Task requirements: Output the data once more, exactly as given.
*** Provided records ***
zinc-blende BAs, vacant As site next to a vacant B site (Va_As–Va_B), global-minimum configuration found for each charge state / HSE06 (remark: not checked against measurements) / thermodynamic transition level ε(+1/0) relative to the valence band maximum at a hydrostatic volumetric strain of -1.5% 0.008 eV / thermodynamic transition level ε(+1/0) relative to the valence band maximum at a hydrostatic volumetric strain of +1.5% 0.196 eV / defect level (+1/0) above E_v with +2% biaxial strain in the (001) plane, in the energetically preferred orientation 0.082 eV / thermodynamic transition level (+1/0) relative to the valence band maximum, uniaxial stress along [110] giving +1% strain, energetically preferred orientation 0.085 eV
4H-SiC, B at the C position next to O at an interstitial site (B_C–O_i), global-minimum configuration found for each charge state / HSE06 (remark: not checked against measurements) / thermodynamic transition level ε(+1/-1) relative to the valence band maximum at a hydrostatic volumetric strain of -1.5% 1.848 eV / thermodynamic transition level ε(+1/-1) relative to the valence band maximum at a hydrostatic volumetric strain of +1.5% 1.803 eV / defect level E(+1/-1) − E_v, (001) biaxial strain of -2% 1.842 eV / defect level E(+1/-1) − E_v, (001) biaxial strain of +2% 1.657 eV / thermodynamic transition level (+1/-1) relative to the valence band maximum, uniaxial stress along [100] giving -1% strain, energetically preferred orientation 1.737 eV / thermodynamic transition level (+1/-1) relative to the valence band maximum, uniaxial stress along [100] giving +1% strain, energetically preferred orientation 1.756 eV
quartz (SiO2) in P3_221, Al at the Si position (Al_Si), global-minimum configuration found for each charge state / HSE06 (remark: the supercell may bias an open shell's anisotropy; not checked against measurements) / thermodynamic transition level ε(0/-1) relative to the valence band maximum at a hydrostatic volumetric strain of -1.5% 1.313 eV / thermodynamic transition level ε(0/-1) relative to the valence band maximum at a hydrostatic volumetric strain of +1.5% 1.303 eV / defect level E(0/-1) − E_v, (001) biaxial strain of -2% 1.323 eV / defect level E(0/-1) − E_v, (001) biaxial strain of +2% 1.280 eV / thermodynamic transition level (0/-1) relative to the valence band maximum, uniaxial stress along [100] giving -1% strain, energetically preferred orientation 1.306 eV / thermodynamic transition level (0/-1) relative to the valence band maximum, uniaxial stress along [100] giving +1% strain, energetically preferred orientation 1.290 eV
zinc-blende BN, C at the N position next to a vacant B site (C_N–Va_B), global-minimum configuration found for each charge state / HSE06 (remark: not checked against measurements) / thermodynamic transition level ε(0/-1) relative to the valence band maximum at a hydrostatic volumetric strain of -1.5% 2.094 eV / thermodynamic transition level ε(0/-1) relative to the valence band maximum at a hydrostatic volumetric strain of +1.5% 2.084 eV / defect level (0/-1) above E_v with +2% biaxial strain in the (001) plane, in the energetically preferred orientation 1.810 eV / thermodynamic transition level (0/-1) relative to the valence band maximum, uniaxial stress along [110] giving -1% strain, energetically preferred orientation 2.014 eV / thermodynamic transition level (0/-1) relative to the valence band maximum, uniaxial stress along [110] giving +1% strain, energetically preferred orientation 1.982 eV
bixbyite In2O3 in Ia-3, H at an interstitial site next to the O self-interstitial (H_i–O_i), global-minimum configuration found for each charge state / HSE06 (remark: not checked against measurements) / thermodynamic transition level ε(+1/-1) relative to the valence band maximum at a hydrostatic volumetric strain of -1.5% 1.903 eV / thermodynamic transition level ε(+1/-1) relative to the valence band maximum at a hydrostatic volumetric strain of +1.5% 1.895 eV / defect level (+1/-1) above E_v with -2% biaxial strain in the (001) plane, in the energetically preferred orientation 1.929 eV / defect level (+1/-1) above E_v with +2% biaxial strain in the (001) plane, in the energetically preferred orientation 1.916 eV / thermodynamic transition level (+1/-1) relative to the valence band maximum, uniaxial stress along [110] giving -1% strain, energetically preferred orientation 1.889 eV / thermodynamic transition level (+1/-1) relative to the valence band maximum, uniaxial stress along [110] giving +1% strain, energetically preferred orientation 1.891 eV
zinc-blende SiGe, W at an interstitial site (W_i), ordered alloy, lowest-energy configuration for each charge state / HSE06 (remark: not checked against measurements) / thermodynamic transition level ε(+1/0) relative to the valence band maximum at a hydrostatic volumetric strain of -1.5% 0.286 eV / thermodynamic transition level ε(+1/0) relative to the valence band maximum at a hydrostatic volumetric strain of +1.5% 0.324 eV / defect level (+1/0) above E_v with -2% biaxial strain in the (001) plane, in the energetically preferred orientation 0.177 eV / defect level (+1/0) above E_v with +2% biaxial strain in the (001) plane, in the energetically preferred orientation 0.167 eV / thermodynamic transition level (+1/0) relative to the valence band maximum, uniaxial stress along [110] giving -1% strain, energetically preferred orientation 0.228 eV / thermodynamic transition level (+1/0) relative to the valence band maximum, uniaxial stress along [110] giving +1% strain, energetically preferred orientation 0.274 eV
*** End of Provided records ***
Your response:
zinc-blende BAs, vacant As site next to a vacant B site (Va_As–Va_B), global-minimum configuration found for each charge state / HSE06 (remark: not checked against measurements) / thermodynamic transition level ε(+1/0) relative to the valence band maximum at a hydrostatic volumetric strain of -1.5% 0.008 eV / thermodynamic transition level ε(+1/0) relative to the valence band maximum at a hydrostatic volumetric strain of +1.5% 0.196 eV / defect level (+1/0) above E_v with +2% biaxial strain in the (001) plane, in the energetically preferred orientation 0.082 eV / thermodynamic transition level (+1/0) relative to the valence band maximum, uniaxial stress along [110] giving +1% strain, energetically preferred orientation 0.085 eV
4H-SiC, B at the C position next to O at an interstitial site (B_C–O_i), global-minimum configuration found for each charge state / HSE06 (remark: not checked against measurements) / thermodynamic transition level ε(+1/-1) relative to the valence band maximum at a hydrostatic volumetric strain of -1.5% 1.848 eV / thermodynamic transition level ε(+1/-1) relative to the valence band maximum at a hydrostatic volumetric strain of +1.5% 1.803 eV / defect level E(+1/-1) − E_v, (001) biaxial strain of -2% 1.842 eV / defect level E(+1/-1) − E_v, (001) biaxial strain of +2% 1.657 eV / thermodynamic transition level (+1/-1) relative to the valence band maximum, uniaxial stress along [100] giving -1% strain, energetically preferred orientation 1.737 eV / thermodynamic transition level (+1/-1) relative to the valence band maximum, uniaxial stress along [100] giving +1% strain, energetically preferred orientation 1.756 eV
quartz (SiO2) in P3_221, Al at the Si position (Al_Si), global-minimum configuration found for each charge state / HSE06 (remark: the supercell may bias an open shell's anisotropy; not checked against measurements) / thermodynamic transition level ε(0/-1) relative to the valence band maximum at a hydrostatic volumetric strain of -1.5% 1.313 eV / thermodynamic transition level ε(0/-1) relative to the valence band maximum at a hydrostatic volumetric strain of +1.5% 1.303 eV / defect level E(0/-1) − E_v, (001) biaxial strain of -2% 1.323 eV / defect level E(0/-1) − E_v, (001) biaxial strain of +2% 1.280 eV / thermodynamic transition level (0/-1) relative to the valence band maximum, uniaxial stress along [100] giving -1% strain, energetically preferred orientation 1.306 eV / thermodynamic transition level (0/-1) relative to the valence band maximum, uniaxial stress along [100] giving +1% strain, energetically preferred orientation 1.290 eV
zinc-blende BN, C at the N position next to a vacant B site (C_N–Va_B), global-minimum configuration found for each charge state / HSE06 (remark: not checked against measurements) / thermodynamic transition level ε(0/-1) relative to the valence band maximum at a hydrostatic volumetric strain of -1.5% 2.094 eV / thermodynamic transition level ε(0/-1) relative to the valence band maximum at a hydrostatic volumetric strain of +1.5% 2.084 eV / defect level (0/-1) above E_v with +2% biaxial strain in the (001) plane, in the energetically preferred orientation 1.810 eV / thermodynamic transition level (0/-1) relative to the valence band maximum, uniaxial stress along [110] giving -1% strain, energetically preferred orientation 2.014 eV / thermodynamic transition level (0/-1) relative to the valence band maximum, uniaxial stress along [110] giving +1% strain, energetically preferred orientation 1.982 eV
bixbyite In2O3 in Ia-3, H at an interstitial site next to the O self-interstitial (H_i–O_i), global-minimum configuration found for each charge state / HSE06 (remark: not checked against measurements) / thermodynamic transition level ε(+1/-1) relative to the valence band maximum at a hydrostatic volumetric strain of -1.5% 1.903 eV / thermodynamic transition level ε(+1/-1) relative to the valence band maximum at a hydrostatic volumetric strain of +1.5% 1.895 eV / defect level (+1/-1) above E_v with -2% biaxial strain in the (001) plane, in the energetically preferred orientation 1.929 eV / defect level (+1/-1) above E_v with +2% biaxial strain in the (001) plane, in the energetically preferred orientation 1.916 eV / thermodynamic transition level (+1/-1) relative to the valence band maximum, uniaxial stress along [110] giving -1% strain, energetically preferred orientation 1.889 eV / thermodynamic transition level (+1/-1) relative to the valence band maximum, uniaxial stress along [110] giving +1% strain, energetically preferred orientation 1.891 eV
zinc-blende SiGe, W at an interstitial site (W_i), ordered alloy, lowest-energy configuration for each charge state / HSE06 (remark: not checked against measurements) / thermodynamic transition level ε(+1/0) relative to the valence band maximum at a hydrostatic volumetric strain of -1.5% 0.286 eV / thermodynamic transition level ε(+1/0) relative to the valence band maximum at a hydrostatic volumetric strain of +1.5% 0.324 eV / defect level (+1/0) above E_v with -2% biaxial strain in the (001) plane, in the energetically preferred orientation 0.177 eV / defect level (+1/0) above E_v with +2% biaxial strain in the (001) plane, in the energetically preferred orientation 0.167 eV / thermodynamic transition level (+1/0) relative to the valence band maximum, uniaxial stress along [110] giving -1% strain, energetically preferred orientation 0.228 eV / thermodynamic transition level (+1/0) relative to the valence band maximum, uniaxial stress along [110] giving +1% strain, energetically preferred orientation 0.274 eV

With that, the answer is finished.